### WHAT YOU SHOULD DO
Repeat only the lines below from the one containing "First-principles data" through the one containing "Within PET-OMat-S (machine-learned", inclusive, exactly as written.

### DATA EXTRACT

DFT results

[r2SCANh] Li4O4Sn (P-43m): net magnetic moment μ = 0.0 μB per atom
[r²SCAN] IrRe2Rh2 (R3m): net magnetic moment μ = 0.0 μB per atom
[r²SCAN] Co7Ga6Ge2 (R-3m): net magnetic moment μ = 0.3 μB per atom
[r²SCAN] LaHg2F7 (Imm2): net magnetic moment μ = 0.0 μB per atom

---

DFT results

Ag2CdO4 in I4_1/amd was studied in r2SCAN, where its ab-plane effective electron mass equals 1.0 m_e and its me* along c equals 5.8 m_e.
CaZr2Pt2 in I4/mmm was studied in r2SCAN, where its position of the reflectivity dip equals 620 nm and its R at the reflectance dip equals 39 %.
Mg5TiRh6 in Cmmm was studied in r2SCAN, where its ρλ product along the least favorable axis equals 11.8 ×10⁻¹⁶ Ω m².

--

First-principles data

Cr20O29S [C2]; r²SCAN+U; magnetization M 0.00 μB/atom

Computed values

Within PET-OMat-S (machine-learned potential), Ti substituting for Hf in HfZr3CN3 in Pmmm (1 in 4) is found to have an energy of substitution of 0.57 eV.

### OUTPUT FOR THIS TASK
First-principles data

Cr20O29S [C2]; r²SCAN+U; magnetization M 0.00 μB/atom

Computed values

Within PET-OMat-S (machine-learned potential), Ti substituting for Hf in HfZr3CN3 in Pmmm (1 in 4) is found to have an energy of substitution of 0.57 eV.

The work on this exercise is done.